Lines where the string "polarization" appears are to be copied from the entries below.

(Stored data)
Content starts

First-principles data

the reaction Al(CH2CHCH2)(C2H5)2* → Al(C2H5)2* + CH2CHCH2* on Al/Ir-terminated IrAl(110)
functional: rev-vdW-DF2
remark: this method missed its lab check
activation energy from the adsorbed reactant: 0.41 eV
transition-state energy relative to the gas-phase reactant: -2.52 eV

hydroxylated monoclinic ZrO₂(001) surface (7.5 bridging OH/nm²), surface Zr atom (bonded to 6 O; 1.2 Å below the surface's top heavy atom; one of 4 alike)
functional: r2SCAN+rVV10
shortest Zr–O bond length: 1.96 angstrom
maximum Zr–O bond length: 2.22 angstrom

a free-standing (111) film of 5 cation layers cut from polar orthorhombic (Pca21) HfO2, polar axis c, with 1 H2O taken up on each face per 45 Å² cell
functional: r2SCAN+rVV10
remark: not checked against measurements
cation layer 1 effective coordination number (layers numbered from the +P face): 5.9
cation layer 2 effective coordination number (layers numbered from the +P face): 6.7
cation layer 3 effective coordination number (layers numbered from the +P face): 6.6
cation layer 4 effective coordination number (layers numbered from the +P face): 6.5
cation layer 5 effective coordination number (layers numbered from the +P face): 6.0

gas-phase dissociative electron attachment e⁻ + Ni(MeCp)(allyl) → Ni(allyl) + MeCp⁻
functional: r2SCAN-D4//ωB97X-D3(BJ)
remark: not checked against measurements
0 K thermochemical limit for the reaction: 2.64 eV

wurtzite AlN alloyed with In at 16.7% of cation sites, with In filling contiguous (0001) planes in turn, stress-free, Al40In8N48 cell, lowest unconstrained path found for polarization reversal in 48 formula units
functional: r2SCAN+rVV10
remark: not checked against measurements
polarization switching barrier: 99.3 meV per formula unit

amorphous SiO₂ with 4.1 OH per 100 Å² of surface, Mo(C6H6)2 adsorbed on a full inhibitor layer of bis(dimethylamino)dimethylsilane (bound by SiMe2(NMe2)2 + H* → SiC4H12N* + C2H7N; 2.1 per nm²), less one molecule per cell,, 1.45 nm² cell
functional: transition-state theory on r2SCAN+rVV10
remark: not checked against measurements; a structure isn't fully relaxed; one patch of a glass that a learned potential made; the reference layer relaxed to a lower form; the slab has a lower form; with estimated vibrations
k_B T² d ln k_des/dT for molecular desorption at 250 °C: 0.62 eV
log10(ν_des / s⁻¹) for desorption of the intact molecule at 250 °C: 16.4
log10 of the molecular desorption rate constant in s⁻¹ at 150 °C: 9.0
log10 of the molecular desorption rate constant in s⁻¹ at 250 °C: 10.4
log10 of the molecular desorption rate constant in s⁻¹ at 350 °C: 11.4

Ni(EtCp)2 adsorbed on Si-terminated NiSi2(111)
functional: RPBE//rev-vdW-DF2
remark: the same calculation in rev-vdW-DF2 missed its lab check
adsorption energy ΔE_ads (exothermic negative): -0.11 eV
E_form (ref. Ni(s), CH₄(g), H₂(g)): 16.89 eV

amorphous InGaZnO4 of low density (4.75 g/cm³), O atom (bonded to 2 In and 1 Zn; 2.16 Å from the defect) at interstitial H (charge +1; as a hydroxyl; nearest metals Ga at 2.4 Å, In at 2.7 Å, Zn at 2.9 Å, In at 2.9 Å and Zn at 3.2 Å)
functional: HSE06 on r2SCAN geometries
remark: such values missed their lab check; a learned potential made the glass
¹⁷O quadrupolar coupling constant C_Q: -3.62 MHz

the gas-phase dissociative ionization e⁻ + Ta(vinyl)Cl4 → TaCl4 + C2H3⁺ + 2 e⁻
functional: PBE0-D3(BJ)//ωB97X-D3(BJ)
remark: not checked against measurements
0 K thermochemical limit for the reaction: 11.39 eV

1L MoS₂, adsorbed chlorine at an areal density of 11.5 atoms/nm², 1.40 nm² cell
functional: r2SCAN+rVV10
remark: a rebuilt layer, which a real surface needn't reach
mean Bader charge of lifted surface Mo bonded to 5 Cl from the added atoms, before modification: 1.33 e
⟨q_Bader⟩ after modification, lifted surface Mo bonded to 5 added Cl: 2.09 e
mean bond length before surface treatment for the retained back bonds to sulfur of a lifted surface molybdenum atom binding 5 added Cl: 2.403 angstrom
⟨d(Mo–S)⟩ after modification (unbroken back bonds, lifted surface Mo bound to 5 added Cl): 2.480 angstrom

the reaction MoO(CH3)F3* → MoOF3* + CH3* on Mo(110)
functional: rev-vdW-DF2
length of the breaking Mo-C bond in the transition state: 2.66 angstrom
magnitude of the imaginary frequency at the transition state in the rigid-slab approximation: 68 1/cm
net atomic Bader charges summed over the adsorbate in the transition state: -1.95 e
ΔZPE‡ (forward): -0.06 eV

amorphous In-Ga-Zn oxide (In:Ga:Zn = 4:2:3), O atom (bonded to 1 In and 2 Ga; 3.40 Å from the defect) at interstitial H (charge +1; as a hydroxyl; nearest metals Zn at 2.5 Å, In at 2.6 Å, Ga at 2.6 Å, In at 3.3 Å and Ga at 3.4 Å)
functional: LAK on r2SCAN geometries
remark: such values missed their lab check; a learned potential made the glass; includes a lasting rearrangement of the glass
¹⁷O quadrupolar coupling constant C_Q: 5.74 MHz

adsorbed TMA on clean cobalt (0001), coverage 1.19 per nm², reacted: split into AlCH3 (on Co) and 2 × CH3 (on Co), 2 Al-C bonds opened
functional: r2SCAN+rVV10
shortest bond from adsorbate Al to surface Co: 2.40 angstrom
shortest bond from adsorbate C to surface Co: 2.15 angstrom

hexagonal ZnO (P6₃mc), threading dislocation with b = 1/3⟨11-23⟩ (mixed type), Burgers vector 1/3⟨11-23⟩, line along [0001], glide plane (1-100), lowest core structure found, dipole array with cores 17 Å apart
functional: dielectric-dependent r2SCAN hybrid on r2SCAN geometries
remark: the same calculation in HSE06 missed its lab check
E_HOMO − E_VBM(bulk) over both dislocation cores, with bulk E_g = 3.36 eV: 0.13 eV
lowest unoccupied level relative to the bulk VBM (over both cores, bulk band gap 3.36 eV): 3.27 eV

H_i defect in amorphous In-Ga-Zn oxide, cation ratio In:Ga:Zn = 2:1:3, Fermi level at the conduction band minimum, against ½H2
functional: HSE06 (relaxed in HSE06)
remark: a learned potential made the glass; not checked against measurements; some of its traps are shallow in r2SCAN, and may ionise in a larger cell
root-mean-square deviation of the formation energy from its site average, charge -1: 0.43 eV

the reaction AlH(CH3)2Cl* + RuCl(CO)3* → Al(CH3)2Cl* + RuHCl(CO)3* on Al-terminated RuAl(100)
functional: harmonic transition-state theory on rev-vdW-DF2
remark: this method missed its lab check on barriers; no saddle, as the path falls straight to the products
log10 of the forward rate constant in s⁻¹ at 200 °C, per site at unit coverages: 0.7
log10 of the forward rate constant in s⁻¹ at 300 °C, per site at unit coverages: 2.9
log10 of the forward rate constant in s⁻¹ at 400 °C, per site at unit coverages: 4.4
log10 of the reverse rate coefficient in s⁻¹ per surface site at 300 °C, for unit coverages of the reacting species: 6.1

intermediate in the aqueous cleavage of the Si-C bond of SiF3-CH3 (a cluster model of a low-k organosilicate) by HF, 1 further explicit water, etchant at 1 mol/L, associative path; at this point: adduct
functional: ωB97M-V/SMD//B3LYP-D4
bond order (Wiberg) of the Si–C linkage to the departing fragment: 0.80
central Si atomic charge (IAO): 1.96 e
leaving-carbon IAO charge: -0.94 e

diamond cubic Si (Fd3̄m), substitutional Tl, charge -1, no free-carrier scattering, 1e20 defects/cm³, 300 K, relaxation-time approximation
functional: HSE06 (partly with r2SCAN force constants) + T-matrix and Boltzmann transport
remark: the same calculation in r2SCAN missed its lab check on dopants that give free carriers
frequency at which the cumulative κ_L reaches 50% of its total: 3.6 THz
phonon mean free path at 50% cumulative thermal conductivity: 93 nm

amorphous Al₂O₃ with 7.2 OH per 100 Å² of surface, reaction BuPO3H2 → O2P(OH)Bu* + H* (by O-H scission; BuPO3H2 = butylphosphonic acid), 1.11 nm² cell, gas at 10 Pa
functional: transition-state theory on rev-vdW-DF2//r2SCAN+rVV10
remark: this method missed its lab check on sticking probabilities; one patch of a glass that a learned potential made; other bonds change too; the slab has a lower form; with estimated vibrations
log k (base 10, k in s⁻¹) for the surface reaction from the adsorbed state at 250 °C: 7.1

HCl-induced splitting of Si(OH)₂F-OSi(OH)₃ (SiO₂ model cluster) at its Si–O bond under aqueous conditions, 3 further explicit waters, etchant at 1 mol/L, its parts already together, associative path
functional: ωB97M-V/SMD//B3LYP-D4
remark: this method missed its lab check
ΔG_RC relative to isolated reactants (T = 25 °C): 0.4 kJ/mol
G_rel of the intermediate (adduct, 25 °C, separated reactants as reference): 71.7 kJ/mol
ΔG of TS2 vs. separated reactants (Si–O cleavage, 25 °C): 80.3 kJ/mol
ΔG of the product complex vs. separated reactants (25 °C): 60.0 kJ/mol

Si₀.₅Ge₀.₅(100)(2×1) with one F per dimer atom, etch step (*Si)GeF3 + HF(g) → *SiH + GeF4(g) (HF breaking the last Ge-Si back bond; once the site has reacted with 2 F2), at a site where one Ge atom starts bonded to F at 1.70, F at 1.74, F at 1.75, Si at 2.38 Å, 1.22 nm² cell
functional: transition-state theory on RPBE//r2SCAN+rVV10
remark: r2SCAN+rVV10 missed its lab check on barriers; one random arrangement of the alloy
log10 r (r in s⁻¹ per free site) from the gas phase at 1 Torr, 25 °C: -30.1
log10 r (r in s⁻¹ per free site) from the gas phase at 1 Torr, 250 °C: -16.0
log10 r (r in s⁻¹ per free site) from the gas phase at 1 Torr, 600 °C: -8.4

Mg/Hf co-substituted wurtzite Al₀.₆₇Sc₀.₃₃N with cation-site fractions of 8.33% Mg and 8.33% Hf, stress-free, one quasi-random Al24Sc16Hf4Mg4N48 cell, lowest unconstrained path found for polarization reversal in 48 formula units
functional: HSE06 on r2SCAN+rVV10 geometries
calculated energy gap (at the transition state): 2.3 eV

the gas-phase dissociation NbO(OMe)2 → NbO(OMe) + OCH3
functional: ωB97M-V//ωB97X-D3(BJ)
remark: not checked against measurements
0 K bond dissociation energy: 4.85 eV

aqueous [Hf(OH)4(H2O)2], distorted octahedral, singlet
functional: B3LYP-D4/C-PCM with no outer waters
O–H bond length for the most positively charged H: 0.971 angstrom
ZPE correction: 253.5 kJ/mol
coordination number of hafnium: 6

bare Ru(0001), reaction Hf(NMe2)4 → C8H23HfN4* + H* (by C-H scission; Hf(NMe2)4 = tetrakis(dimethylamido)hafnium) at a full inhibitor layer of butanoic acid (bound by nPrCOOH → C4H7O2* + ½ H2; 6.3 per nm²), less one molecule per cell,, 1.57 nm² cell, gas at 10 Pa
functional: transition-state theory on rev-vdW-DF2//r2SCAN+rVV10
remark: not checked against measurements; a product has no bond to the surface, and might desorb; assumes that the H is carried off; with estimated vibrations
log10 of the net turnover frequency in s⁻¹ at 150 °C, neglecting competing reactions: -29.8
log10 of the net turnover frequency in s⁻¹ at 250 °C, neglecting competing reactions: -25.4
log10 of the net turnover frequency in s⁻¹ at 350 °C, neglecting competing reactions: -22.4

amorphous In-Ga-O with In:Ga = 1:5, Ga atom (bonded to 5 O at 1.91 to 1.98 Å), defect-free, quenched sample 1
functional: HSE06 on r2SCAN geometries
remark: such values missed their lab check; a learned potential made the glass
⁷¹Ga C_Q: 15.3 MHz

wurtzite AlN with Ca on 4.17% of the cation sites and Sn on 4.17% of the cation sites, stress-free, one quasi-random Al44Ca2Sn2N48 cell, single domain
functional: r2SCAN+rVV10
remark: not checked against measurements
piezoelectric modulus e33: 1.55 C/m2
piezoelectric modulus e31: -0.61 C/m2
piezoelectric modulus e15: -0.35 C/m2
effective piezoelectric stress coefficient e31,f of a clamped film: -1.10 C/m2

cubic LiRhIn₂ (Fm3̄m)
functional: r2SCAN + Boltzmann transport with electron-phonon scattering
remark: this method missed its lab check on Hall coefficients for a constant mean free path
low-field ordinary Hall constant at 295 K (positive if hole-like): 1.07 ×10⁻¹⁰ m³/C
phonon-limited μ_H(295 K): 12 cm2/V·s

amorphous In-Ga oxide (In:Ga = 2:1), O atom (of a hydroxyl; neighbours In at 2.10 Å (which has 6 O), In at 2.17 Å (5 O); H at 0.966 Å; 0.97 Å from the defect) at interstitial H (charge -1; as a hydroxyl; nearest metals In at 2.4 Å, In at 2.5 Å, In at 2.6 Å, Ga at 2.8 Å and In at 3.1 Å)
functional: LAK ΔSCF on r2SCAN geometries
remark: a learned potential made the glass; the structure isn't a minimum in HSE06; it may ionize in a larger cell; metals trap two of the electrons, and in HSE06 such forms are almost never as stable as charge +1; without the cell's charged background, about 0.2 eV higher per unit of positive charge
ΔE_B(O 1s) with respect to the pristine-film O average: 0.30 eV

hexafluorobutadiene adsorbed on amorphous Si3N4 with 4.3 NH2 and 4.3 NH per nm², coverage 0.86 per nm², intact
functional: r2SCAN+rVV10
remark: one small patch, and a learned potential made the glass; the surface is metastable, as it has a lower form; at best metastable, as a reacted form is lower in r2SCAN+rVV10
q_ads (Bader, net): -0.05 e
adsorbate-induced shift of the vacuum level: 0.02 eV

TaC (Fm-3m), coherent twin boundary through the anions on (111)
functional: RPBE on r2SCAN geometries
remark: not checked against measurements
fault energy per unit area: 466 mJ/m²

cubic Fe (Im3̄m), N at an interstitial site, ferromagnetic, most stable site, N next to 6 Fe, N taken from N2 gas
functional: PBEsol on rescaled RPBE geometries
remark: the same calculation in RPBE missed its lab check on heats of solution
solution energy without ZPE correction: -0.02 eV
ZPE-corrected solution energy (ZPE from RPBE): 0.00 eV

Content ends

Task answer »
wurtzite AlN alloyed with In at 16.7% of cation sites, with In filling contiguous (0001) planes in turn, stress-free, Al40In8N48 cell, lowest unconstrained path found for polarization reversal in 48 formula units
polarization switching barrier: 99.3 meV per formula unit
Mg/Hf co-substituted wurtzite Al₀.₆₇Sc₀.₃₃N with cation-site fractions of 8.33% Mg and 8.33% Hf, stress-free, one quasi-random Al24Sc16Hf4Mg4N48 cell, lowest unconstrained path found for polarization reversal in 48 formula units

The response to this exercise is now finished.